— Your instructions —
Set down, please, without alteration, the lines of the entries below from the first through the one containing "ML-r²SCAN+rVV10 & 6 \\".

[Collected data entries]
◆ ◆ ◆ ◆ ◆ ◆ ◆

Surrogate-model predictions for materials that may not exist:

compound & symmetry & case & method & remark & result \\
\hline
MgSc2Si2O8 & P2_1/c & nitrogen substituting for oxygen (NO) & ML-HSE06 & further charges may be stable & acceptor level (-/0) above Ev 2.58 eV \\
LaTiSi2 & Cmcm & - & ML-PBEsol & - & bulk resistivity at room temperature 56 uOhm cm \\
Mn6V5NiMo & P4/mmm & neutral vanadium vacancy defect (Va_V), under vanadium-rich conditions & ML-r²SCAN & - & energy of formation 2.31 eV \\
Zn2Si2As3Sb & C2 & interstitial H, in the growth that favours it most & ML-r²SCAN+rVV10 with HSE06 band edges & further charges may be stable & defect formation energy at mid-gap 1.64 eV \\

formula & symmetry & method & electron effective mass [mₑ] \\
\hline
Sr$_2$MnCrO$_6$ (strontium manganese chromium oxide) & P$\bar{1}$, No. 2 & ML-r²SCAN+U & 1.7 \\
Ca3Si2Os2O12 & P-6m2 & ML-HSE06 with spin-orbit coupling where it matters, over all directions & 1.8 \\
caesium telluride & I$\bar{4}$2d, No. 122 & ML-r²SCAN+rVV10 & 0.3 \\
KHg$_4$InGa$_4$Se$_6$S$_6$ & P1, No. 1 & ML-r²SCAN+rVV10 & 0.19 \\
Na$_6$Ac$_3$Te$_4$Br$_{20}$ & P$\bar{3}$1m, No. 162 & ML-r²SCAN+rVV10 & 6 \\
Sb$_4$GeO$_8$ & C2/m, No. 12 & ML-HSE06 with spin-orbit coupling where it matters, over all directions & 1.0 \\
Pa$_9$NbS$_{25}$ (protactinium niobium sulfide) & I$\bar{4}$, No. 82 & ML-DFT-r2SCAN & 10 \\
MnScAlO$_4$ (manganese scandium aluminum oxide) & R3m, No. 160 & ML-r²SCAN+U & 0.8 \\
Bi2GaAlO6 & R3 & ML-r²SCAN+U & 0.5 \\
ScTa$_5$O$_{14}$ (scandium tantalum oxide) & C2, No. 5 & ML-DFT-r2SCAN & 1.4 \\
monoclinic strontium chromate & - & ML-DFT-r2SCAN & 9 \\
Ba3La3Co3PoRu2O18 & P21/c & ML-r²SCAN+U & 6 \\
As$_2$H$_{15}$C$_{18}$Br$_3$N & C2, No. 5 & ML-r²SCAN+rVV10 & 5 \\
KEuCu$_2$F$_8$ (potassium europium copper fluoride) & I422, No. 97 & ML-DFT-r2SCAN & 25 \\
Tm$_2$H$_{24}$Se$_{13}$SN$_{16}$ & P$\bar{1}$, No. 2 & ML-r²SCAN+rVV10 & 1.4 \\
Si$_2$As$_2$O$_7$ & C2/m, No. 12 & ML-r²SCAN+U & 1.0 \\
# Neural-network predictions for materials that may not exist (not simulated directly)

rhombohedral HfTa$_{2}$In$_{2}$ (01$\bar{1}$8) surface [R$\bar{3}$m] / ML-r2SCAN / work function: 4.21 eV
amorphous Ge17Sb2Se81 / ML-r2SCAN+D3 (remark: a learned potential made the glass) / formation energy: -0.07 eV/atom
P$_{80}$Se$_{20}$ glass / ML-r2SCAN+rVV10 (remark: a learned potential made the glass) / formation energy: 0.05 eV/atom
Sn$_{0.61}$Si$_{0.39}$O$_{1.29}$N$_{0.48}$ glass / ML-r2SCAN+rVV10 (remark: a learned potential made the glass) / Young's modulus: 102 GPa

◆ ◆ ◆ ◆ ◆ ◆ ◆

— Output of the exercise —
Surrogate-model predictions for materials that may not exist:

compound & symmetry & case & method & remark & result \\
\hline
MgSc2Si2O8 & P2_1/c & nitrogen substituting for oxygen (NO) & ML-HSE06 & further charges may be stable & acceptor level (-/0) above Ev 2.58 eV \\
LaTiSi2 & Cmcm & - & ML-PBEsol & - & bulk resistivity at room temperature 56 uOhm cm \\
Mn6V5NiMo & P4/mmm & neutral vanadium vacancy defect (Va_V), under vanadium-rich conditions & ML-r²SCAN & - & energy of formation 2.31 eV \\
Zn2Si2As3Sb & C2 & interstitial H, in the growth that favours it most & ML-r²SCAN+rVV10 with HSE06 band edges & further charges may be stable & defect formation energy at mid-gap 1.64 eV \\

formula & symmetry & method & electron effective mass [mₑ] \\
\hline
Sr$_2$MnCrO$_6$ (strontium manganese chromium oxide) & P$\bar{1}$, No. 2 & ML-r²SCAN+U & 1.7 \\
Ca3Si2Os2O12 & P-6m2 & ML-HSE06 with spin-orbit coupling where it matters, over all directions & 1.8 \\
caesium telluride & I$\bar{4}$2d, No. 122 & ML-r²SCAN+rVV10 & 0.3 \\
KHg$_4$InGa$_4$Se$_6$S$_6$ & P1, No. 1 & ML-r²SCAN+rVV10 & 0.19 \\
Na$_6$Ac$_3$Te$_4$Br$_{20}$ & P$\bar{3}$1m, No. 162 & ML-r²SCAN+rVV10 & 6 \\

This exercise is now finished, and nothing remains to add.